> [Required action] Restate all of the material, keeping every line identical to the original.

> [Data]
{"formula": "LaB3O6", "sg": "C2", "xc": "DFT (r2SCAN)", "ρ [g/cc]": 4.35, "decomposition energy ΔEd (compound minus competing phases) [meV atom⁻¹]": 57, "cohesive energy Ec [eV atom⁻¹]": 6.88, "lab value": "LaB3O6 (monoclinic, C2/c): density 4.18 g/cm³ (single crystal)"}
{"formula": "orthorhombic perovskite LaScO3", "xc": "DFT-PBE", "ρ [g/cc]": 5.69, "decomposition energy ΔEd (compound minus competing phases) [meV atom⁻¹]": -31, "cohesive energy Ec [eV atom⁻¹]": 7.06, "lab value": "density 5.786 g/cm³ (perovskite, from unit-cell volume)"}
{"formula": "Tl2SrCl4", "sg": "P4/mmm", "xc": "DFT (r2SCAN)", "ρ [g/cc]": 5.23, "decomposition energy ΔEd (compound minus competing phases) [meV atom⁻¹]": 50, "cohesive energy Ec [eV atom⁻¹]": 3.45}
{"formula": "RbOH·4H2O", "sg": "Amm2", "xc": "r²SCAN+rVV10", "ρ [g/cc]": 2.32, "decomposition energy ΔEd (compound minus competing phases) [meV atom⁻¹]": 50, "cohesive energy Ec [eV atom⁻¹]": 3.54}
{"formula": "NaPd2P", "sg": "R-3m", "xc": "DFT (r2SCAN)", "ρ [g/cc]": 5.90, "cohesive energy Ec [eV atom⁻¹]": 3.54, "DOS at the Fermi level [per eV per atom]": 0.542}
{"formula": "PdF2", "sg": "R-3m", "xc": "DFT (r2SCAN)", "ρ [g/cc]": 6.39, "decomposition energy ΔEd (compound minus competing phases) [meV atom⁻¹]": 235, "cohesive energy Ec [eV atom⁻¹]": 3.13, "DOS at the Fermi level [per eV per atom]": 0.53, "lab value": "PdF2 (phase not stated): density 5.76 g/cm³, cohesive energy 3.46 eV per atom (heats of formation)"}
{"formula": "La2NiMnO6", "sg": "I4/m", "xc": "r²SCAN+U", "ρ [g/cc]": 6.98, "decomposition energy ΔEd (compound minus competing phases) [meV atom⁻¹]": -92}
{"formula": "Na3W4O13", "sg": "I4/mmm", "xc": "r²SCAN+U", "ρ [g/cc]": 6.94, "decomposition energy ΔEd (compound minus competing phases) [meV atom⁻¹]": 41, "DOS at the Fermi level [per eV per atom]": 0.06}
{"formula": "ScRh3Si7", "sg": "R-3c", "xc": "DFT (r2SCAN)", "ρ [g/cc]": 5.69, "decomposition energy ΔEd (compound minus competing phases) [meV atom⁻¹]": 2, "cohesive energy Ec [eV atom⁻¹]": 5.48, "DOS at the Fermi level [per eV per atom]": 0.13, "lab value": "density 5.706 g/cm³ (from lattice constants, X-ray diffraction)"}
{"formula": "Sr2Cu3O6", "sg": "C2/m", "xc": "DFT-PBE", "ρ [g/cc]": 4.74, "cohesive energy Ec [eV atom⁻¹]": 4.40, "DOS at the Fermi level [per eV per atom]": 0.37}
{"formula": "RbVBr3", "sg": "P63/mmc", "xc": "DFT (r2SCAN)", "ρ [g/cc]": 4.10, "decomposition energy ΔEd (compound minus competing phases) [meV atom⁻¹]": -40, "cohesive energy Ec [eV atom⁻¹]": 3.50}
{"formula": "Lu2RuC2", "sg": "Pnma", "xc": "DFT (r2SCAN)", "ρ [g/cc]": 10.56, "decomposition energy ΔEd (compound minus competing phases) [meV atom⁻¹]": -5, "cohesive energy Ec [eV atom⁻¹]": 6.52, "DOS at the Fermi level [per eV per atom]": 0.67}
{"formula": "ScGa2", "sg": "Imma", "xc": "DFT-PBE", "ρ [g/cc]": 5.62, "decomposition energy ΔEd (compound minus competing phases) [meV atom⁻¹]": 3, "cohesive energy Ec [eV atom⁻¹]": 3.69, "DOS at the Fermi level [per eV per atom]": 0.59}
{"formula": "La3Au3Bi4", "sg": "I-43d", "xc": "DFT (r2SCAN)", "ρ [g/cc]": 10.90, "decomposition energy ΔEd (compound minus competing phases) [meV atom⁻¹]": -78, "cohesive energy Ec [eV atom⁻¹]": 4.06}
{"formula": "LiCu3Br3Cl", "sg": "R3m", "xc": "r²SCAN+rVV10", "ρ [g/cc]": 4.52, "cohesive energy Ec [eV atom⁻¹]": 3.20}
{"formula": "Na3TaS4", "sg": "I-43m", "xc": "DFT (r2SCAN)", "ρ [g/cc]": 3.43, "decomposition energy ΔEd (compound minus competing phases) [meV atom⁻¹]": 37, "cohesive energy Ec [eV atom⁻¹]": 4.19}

> [Reply]
{"formula": "LaB3O6", "sg": "C2", "xc": "DFT (r2SCAN)", "ρ [g/cc]": 4.35, "decomposition energy ΔEd (compound minus competing phases) [meV atom⁻¹]": 57, "cohesive energy Ec [eV atom⁻¹]": 6.88, "lab value": "LaB3O6 (monoclinic, C2/c): density 4.18 g/cm³ (single crystal)"}
{"formula": "orthorhombic perovskite LaScO3", "xc": "DFT-PBE", "ρ [g/cc]": 5.69, "decomposition energy ΔEd (compound minus competing phases) [meV atom⁻¹]": -31, "cohesive energy Ec [eV atom⁻¹]": 7.06, "lab value": "density 5.786 g/cm³ (perovskite, from unit-cell volume)"}
{"formula": "Tl2SrCl4", "sg": "P4/mmm", "xc": "DFT (r2SCAN)", "ρ [g/cc]": 5.23, "decomposition energy ΔEd (compound minus competing phases) [meV atom⁻¹]": 50, "cohesive energy Ec [eV atom⁻¹]": 3.45}
{"formula": "RbOH·4H2O", "sg": "Amm2", "xc": "r²SCAN+rVV10", "ρ [g/cc]": 2.32, "decomposition energy ΔEd (compound minus competing phases) [meV atom⁻¹]": 50, "cohesive energy Ec [eV atom⁻¹]": 3.54}
{"formula": "NaPd2P", "sg": "R-3m", "xc": "DFT (r2SCAN)", "ρ [g/cc]": 5.90, "cohesive energy Ec [eV atom⁻¹]": 3.54, "DOS at the Fermi level [per eV per atom]": 0.542}
{"formula": "PdF2", "sg": "R-3m", "xc": "DFT (r2SCAN)", "ρ [g/cc]": 6.39, "decomposition energy ΔEd (compound minus competing phases) [meV atom⁻¹]": 235, "cohesive energy Ec [eV atom⁻¹]": 3.13, "DOS at the Fermi level [per eV per atom]": 0.53, "lab value": "PdF2 (phase not stated): density 5.76 g/cm³, cohesive energy 3.46 eV per atom (heats of formation)"}
{"formula": "La2NiMnO6", "sg": "I4/m", "xc": "r²SCAN+U", "ρ [g/cc]": 6.98, "decomposition energy ΔEd (compound minus competing phases) [meV atom⁻¹]": -92}
{"formula": "Na3W4O13", "sg": "I4/mmm", "xc": "r²SCAN+U", "ρ [g/cc]": 6.94, "decomposition energy ΔEd (compound minus competing phases) [meV atom⁻¹]": 41, "DOS at the Fermi level [per eV per atom]": 0.06}
{"formula": "ScRh3Si7", "sg": "R-3c", "xc": "DFT (r2SCAN)", "ρ [g/cc]": 5.69, "decomposition energy ΔEd (compound minus competing phases) [meV atom⁻¹]": 2, "cohesive energy Ec [eV atom⁻¹]": 5.48, "DOS at the Fermi level [per eV per atom]": 0.13, "lab value": "density 5.706 g/cm³ (from lattice constants, X-ray diffraction)"}
{"formula": "Sr2Cu3O6", "sg": "C2/m", "xc": "DFT-PBE", "ρ [g/cc]": 4.74, "cohesive energy Ec [eV atom⁻¹]": 4.40, "DOS at the Fermi level [per eV per atom]": 0.37}
{"formula": "RbVBr3", "sg": "P63/mmc", "xc": "DFT (r2SCAN)", "ρ [g/cc]": 4.10, "decomposition energy ΔEd (compound minus competing phases) [meV atom⁻¹]": -40, "cohesive energy Ec [eV atom⁻¹]": 3.50}
{"formula": "Lu2RuC2", "sg": "Pnma", "xc": "DFT (r2SCAN)", "ρ [g/cc]": 10.56, "decomposition energy ΔEd (compound minus competing phases) [meV atom⁻¹]": -5, "cohesive energy Ec [eV atom⁻¹]": 6.52, "DOS at the Fermi level [per eV per atom]": 0.67}
{"formula": "ScGa2", "sg": "Imma", "xc": "DFT-PBE", "ρ [g/cc]": 5.62, "decomposition energy ΔEd (compound minus competing phases) [meV atom⁻¹]": 3, "cohesive energy Ec [eV atom⁻¹]": 3.69, "DOS at the Fermi level [per eV per atom]": 0.59}
{"formula": "La3Au3Bi4", "sg": "I-43d", "xc": "DFT (r2SCAN)", "ρ [g/cc]": 10.90, "decomposition energy ΔEd (compound minus competing phases) [meV atom⁻¹]": -78, "cohesive energy Ec [eV atom⁻¹]": 4.06}
{"formula": "LiCu3Br3Cl", "sg": "R3m", "xc": "r²SCAN+rVV10", "ρ [g/cc]": 4.52, "cohesive energy Ec [eV atom⁻¹]": 3.20}
{"formula": "Na3TaS4", "sg": "I-43m", "xc": "DFT (r2SCAN)", "ρ [g/cc]": 3.43, "decomposition energy ΔEd (compound minus competing phases) [meV atom⁻¹]": 37, "cohesive energy Ec [eV atom⁻¹]": 4.19}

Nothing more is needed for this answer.